● **Try it**
Look over the listing below and tally the lines in which the word "work" turns up. Answer with the tally only.
Data for this exercise section start
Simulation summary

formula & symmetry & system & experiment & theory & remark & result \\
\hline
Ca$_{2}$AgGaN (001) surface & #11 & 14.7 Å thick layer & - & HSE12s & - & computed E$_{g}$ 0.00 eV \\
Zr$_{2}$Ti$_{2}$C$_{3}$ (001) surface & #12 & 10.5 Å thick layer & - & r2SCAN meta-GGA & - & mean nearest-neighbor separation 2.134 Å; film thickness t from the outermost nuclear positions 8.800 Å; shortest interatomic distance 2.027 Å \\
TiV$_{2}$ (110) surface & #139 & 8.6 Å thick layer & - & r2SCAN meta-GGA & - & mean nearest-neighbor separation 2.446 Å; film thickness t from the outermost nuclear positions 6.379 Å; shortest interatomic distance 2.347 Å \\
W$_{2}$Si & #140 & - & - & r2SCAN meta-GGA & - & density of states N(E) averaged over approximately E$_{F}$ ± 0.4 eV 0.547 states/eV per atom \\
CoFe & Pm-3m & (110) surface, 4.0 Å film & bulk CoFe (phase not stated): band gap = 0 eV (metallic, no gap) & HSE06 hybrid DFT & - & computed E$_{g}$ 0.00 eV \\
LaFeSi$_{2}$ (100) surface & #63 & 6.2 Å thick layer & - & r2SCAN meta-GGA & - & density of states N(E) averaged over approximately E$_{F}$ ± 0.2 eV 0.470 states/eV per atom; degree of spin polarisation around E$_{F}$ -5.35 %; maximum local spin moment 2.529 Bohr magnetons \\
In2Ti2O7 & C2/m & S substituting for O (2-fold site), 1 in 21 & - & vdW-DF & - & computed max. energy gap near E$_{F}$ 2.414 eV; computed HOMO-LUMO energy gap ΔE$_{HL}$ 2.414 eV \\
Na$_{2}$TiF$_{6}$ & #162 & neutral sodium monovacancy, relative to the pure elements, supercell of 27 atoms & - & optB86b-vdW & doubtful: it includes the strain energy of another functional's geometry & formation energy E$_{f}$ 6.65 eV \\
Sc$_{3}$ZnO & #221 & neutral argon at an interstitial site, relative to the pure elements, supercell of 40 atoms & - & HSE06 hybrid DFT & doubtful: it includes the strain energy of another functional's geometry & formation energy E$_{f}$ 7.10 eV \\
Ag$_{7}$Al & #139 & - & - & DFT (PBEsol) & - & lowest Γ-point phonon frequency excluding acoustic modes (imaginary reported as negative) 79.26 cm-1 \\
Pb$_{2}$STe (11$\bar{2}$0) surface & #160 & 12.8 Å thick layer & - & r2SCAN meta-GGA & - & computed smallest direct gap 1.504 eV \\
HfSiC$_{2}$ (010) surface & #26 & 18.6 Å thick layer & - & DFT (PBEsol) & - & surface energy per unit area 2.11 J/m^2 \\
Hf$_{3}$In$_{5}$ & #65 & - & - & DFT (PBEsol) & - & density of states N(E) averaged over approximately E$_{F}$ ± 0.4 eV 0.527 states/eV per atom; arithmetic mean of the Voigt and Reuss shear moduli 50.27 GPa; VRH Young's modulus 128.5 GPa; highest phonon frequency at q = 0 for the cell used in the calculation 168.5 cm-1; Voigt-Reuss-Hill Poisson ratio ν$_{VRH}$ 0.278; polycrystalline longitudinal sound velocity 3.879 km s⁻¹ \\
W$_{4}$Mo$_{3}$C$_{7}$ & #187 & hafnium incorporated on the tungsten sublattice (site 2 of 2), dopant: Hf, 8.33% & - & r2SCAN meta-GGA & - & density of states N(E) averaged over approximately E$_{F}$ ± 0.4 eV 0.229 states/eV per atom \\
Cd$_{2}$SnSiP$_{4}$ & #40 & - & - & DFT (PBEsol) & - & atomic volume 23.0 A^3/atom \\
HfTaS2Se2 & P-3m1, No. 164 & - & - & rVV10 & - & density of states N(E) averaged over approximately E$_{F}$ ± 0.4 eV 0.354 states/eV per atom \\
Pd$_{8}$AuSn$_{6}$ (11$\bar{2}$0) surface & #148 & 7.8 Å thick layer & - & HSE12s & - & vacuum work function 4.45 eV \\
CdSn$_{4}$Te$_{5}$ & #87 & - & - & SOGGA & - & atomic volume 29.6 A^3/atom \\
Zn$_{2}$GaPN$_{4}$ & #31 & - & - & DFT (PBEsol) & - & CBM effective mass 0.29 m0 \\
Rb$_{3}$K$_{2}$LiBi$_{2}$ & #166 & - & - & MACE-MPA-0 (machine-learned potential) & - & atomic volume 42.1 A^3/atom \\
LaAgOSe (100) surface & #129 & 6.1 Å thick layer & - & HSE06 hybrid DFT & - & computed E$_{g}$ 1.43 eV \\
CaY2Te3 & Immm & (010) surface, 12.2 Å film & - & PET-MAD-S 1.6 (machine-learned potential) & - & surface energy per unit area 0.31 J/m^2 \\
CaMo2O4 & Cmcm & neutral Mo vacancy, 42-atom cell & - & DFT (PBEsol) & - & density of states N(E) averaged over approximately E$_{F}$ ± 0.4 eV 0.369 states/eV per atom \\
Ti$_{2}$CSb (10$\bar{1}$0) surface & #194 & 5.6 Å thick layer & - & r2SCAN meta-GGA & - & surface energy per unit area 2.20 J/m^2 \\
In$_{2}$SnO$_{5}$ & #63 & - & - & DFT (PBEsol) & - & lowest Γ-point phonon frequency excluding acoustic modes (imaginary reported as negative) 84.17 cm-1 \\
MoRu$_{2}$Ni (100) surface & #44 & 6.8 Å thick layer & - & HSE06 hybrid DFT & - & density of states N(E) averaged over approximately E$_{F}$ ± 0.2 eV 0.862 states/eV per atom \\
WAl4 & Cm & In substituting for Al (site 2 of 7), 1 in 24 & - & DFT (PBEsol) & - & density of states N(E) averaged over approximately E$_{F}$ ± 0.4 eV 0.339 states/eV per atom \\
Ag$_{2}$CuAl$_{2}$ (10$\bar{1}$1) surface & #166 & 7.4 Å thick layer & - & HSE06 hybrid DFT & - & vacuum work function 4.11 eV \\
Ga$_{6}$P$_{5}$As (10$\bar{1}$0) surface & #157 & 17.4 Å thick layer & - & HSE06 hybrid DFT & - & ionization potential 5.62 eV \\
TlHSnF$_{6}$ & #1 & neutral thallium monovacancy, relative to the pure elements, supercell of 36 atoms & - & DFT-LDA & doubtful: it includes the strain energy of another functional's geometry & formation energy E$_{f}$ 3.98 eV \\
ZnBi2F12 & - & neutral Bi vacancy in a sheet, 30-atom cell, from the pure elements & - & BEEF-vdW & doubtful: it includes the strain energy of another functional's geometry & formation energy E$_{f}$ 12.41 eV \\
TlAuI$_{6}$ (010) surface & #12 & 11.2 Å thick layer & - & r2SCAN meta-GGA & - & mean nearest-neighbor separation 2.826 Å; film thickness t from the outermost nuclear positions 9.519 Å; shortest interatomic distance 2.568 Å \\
Data for this exercise section end
Data for this exercise section start
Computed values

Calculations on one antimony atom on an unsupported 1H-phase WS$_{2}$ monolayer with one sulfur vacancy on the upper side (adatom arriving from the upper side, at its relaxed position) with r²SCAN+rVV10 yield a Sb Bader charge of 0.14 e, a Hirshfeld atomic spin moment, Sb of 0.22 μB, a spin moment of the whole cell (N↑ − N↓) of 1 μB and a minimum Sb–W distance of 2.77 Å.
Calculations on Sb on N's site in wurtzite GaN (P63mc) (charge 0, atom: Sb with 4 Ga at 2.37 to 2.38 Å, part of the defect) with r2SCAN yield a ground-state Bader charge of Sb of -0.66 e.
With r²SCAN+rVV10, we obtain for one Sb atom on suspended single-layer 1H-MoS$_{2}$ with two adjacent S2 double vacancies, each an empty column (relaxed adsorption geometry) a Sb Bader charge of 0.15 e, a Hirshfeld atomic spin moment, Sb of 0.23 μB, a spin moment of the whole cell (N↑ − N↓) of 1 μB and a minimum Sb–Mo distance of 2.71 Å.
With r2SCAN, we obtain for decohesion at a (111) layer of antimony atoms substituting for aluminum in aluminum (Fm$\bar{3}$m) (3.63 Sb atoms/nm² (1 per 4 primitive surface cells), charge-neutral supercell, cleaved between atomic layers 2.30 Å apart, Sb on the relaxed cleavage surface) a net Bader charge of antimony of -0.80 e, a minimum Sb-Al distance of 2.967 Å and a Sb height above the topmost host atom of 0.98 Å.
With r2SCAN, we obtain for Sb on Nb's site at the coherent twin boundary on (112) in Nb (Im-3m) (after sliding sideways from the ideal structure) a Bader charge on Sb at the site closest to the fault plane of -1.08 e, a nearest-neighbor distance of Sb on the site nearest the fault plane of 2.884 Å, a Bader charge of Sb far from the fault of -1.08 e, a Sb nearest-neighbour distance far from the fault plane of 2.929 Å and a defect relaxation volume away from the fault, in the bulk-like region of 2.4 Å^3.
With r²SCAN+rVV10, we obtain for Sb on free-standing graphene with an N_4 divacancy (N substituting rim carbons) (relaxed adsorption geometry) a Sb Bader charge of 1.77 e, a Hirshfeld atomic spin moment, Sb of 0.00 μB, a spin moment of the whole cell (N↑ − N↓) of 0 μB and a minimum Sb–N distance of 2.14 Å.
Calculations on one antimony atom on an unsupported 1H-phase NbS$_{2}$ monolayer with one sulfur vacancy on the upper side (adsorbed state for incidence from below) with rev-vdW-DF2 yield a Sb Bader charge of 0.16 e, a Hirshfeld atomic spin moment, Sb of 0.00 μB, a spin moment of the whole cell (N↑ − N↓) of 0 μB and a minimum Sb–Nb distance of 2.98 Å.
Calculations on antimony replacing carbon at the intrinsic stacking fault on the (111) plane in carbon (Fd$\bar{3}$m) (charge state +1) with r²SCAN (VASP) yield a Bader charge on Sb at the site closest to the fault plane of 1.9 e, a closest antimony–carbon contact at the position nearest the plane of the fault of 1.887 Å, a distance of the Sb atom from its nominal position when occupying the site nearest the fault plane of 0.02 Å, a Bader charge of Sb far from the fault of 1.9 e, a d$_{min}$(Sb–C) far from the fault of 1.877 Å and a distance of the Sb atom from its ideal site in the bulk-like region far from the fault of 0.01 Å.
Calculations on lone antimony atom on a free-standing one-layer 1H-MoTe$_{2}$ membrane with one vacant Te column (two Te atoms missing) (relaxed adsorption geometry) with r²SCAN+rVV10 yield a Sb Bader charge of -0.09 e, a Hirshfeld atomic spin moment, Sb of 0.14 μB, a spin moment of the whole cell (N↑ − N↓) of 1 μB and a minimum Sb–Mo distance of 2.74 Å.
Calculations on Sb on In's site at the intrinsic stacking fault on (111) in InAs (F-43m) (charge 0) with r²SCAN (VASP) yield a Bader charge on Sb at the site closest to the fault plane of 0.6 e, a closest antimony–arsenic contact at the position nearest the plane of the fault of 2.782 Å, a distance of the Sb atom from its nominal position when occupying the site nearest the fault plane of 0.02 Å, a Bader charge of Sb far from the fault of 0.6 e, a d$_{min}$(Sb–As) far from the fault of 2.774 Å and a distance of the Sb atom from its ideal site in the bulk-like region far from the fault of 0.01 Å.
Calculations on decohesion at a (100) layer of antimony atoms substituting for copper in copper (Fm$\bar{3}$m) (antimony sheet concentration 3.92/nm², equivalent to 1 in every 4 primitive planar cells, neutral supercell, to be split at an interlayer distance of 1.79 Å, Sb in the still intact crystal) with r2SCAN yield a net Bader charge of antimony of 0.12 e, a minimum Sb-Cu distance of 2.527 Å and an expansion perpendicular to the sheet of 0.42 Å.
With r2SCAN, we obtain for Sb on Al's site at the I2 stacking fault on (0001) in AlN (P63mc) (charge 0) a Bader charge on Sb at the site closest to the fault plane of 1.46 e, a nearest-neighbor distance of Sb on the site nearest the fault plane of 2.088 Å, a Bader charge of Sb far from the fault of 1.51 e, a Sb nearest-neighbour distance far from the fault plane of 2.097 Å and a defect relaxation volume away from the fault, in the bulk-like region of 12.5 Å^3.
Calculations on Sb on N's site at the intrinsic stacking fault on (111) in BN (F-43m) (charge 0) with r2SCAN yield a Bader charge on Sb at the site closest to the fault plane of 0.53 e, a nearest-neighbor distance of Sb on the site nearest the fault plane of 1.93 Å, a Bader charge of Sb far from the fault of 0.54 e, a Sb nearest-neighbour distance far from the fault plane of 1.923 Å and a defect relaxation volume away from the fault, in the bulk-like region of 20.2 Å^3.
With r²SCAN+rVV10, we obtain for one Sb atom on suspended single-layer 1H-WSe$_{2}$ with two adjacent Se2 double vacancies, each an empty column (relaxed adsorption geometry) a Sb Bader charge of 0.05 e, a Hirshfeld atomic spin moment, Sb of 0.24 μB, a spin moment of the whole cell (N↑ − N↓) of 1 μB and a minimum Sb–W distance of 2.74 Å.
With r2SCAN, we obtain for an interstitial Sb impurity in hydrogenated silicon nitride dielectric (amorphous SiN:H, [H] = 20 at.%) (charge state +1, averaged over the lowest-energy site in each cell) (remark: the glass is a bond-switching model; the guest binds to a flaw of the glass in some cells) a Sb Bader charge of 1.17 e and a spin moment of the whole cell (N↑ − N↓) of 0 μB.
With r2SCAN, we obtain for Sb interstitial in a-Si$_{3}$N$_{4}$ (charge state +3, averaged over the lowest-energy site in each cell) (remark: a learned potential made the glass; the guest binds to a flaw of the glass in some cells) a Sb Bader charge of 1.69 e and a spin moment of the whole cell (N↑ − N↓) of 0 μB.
Data for this exercise section end
● **Response area**
2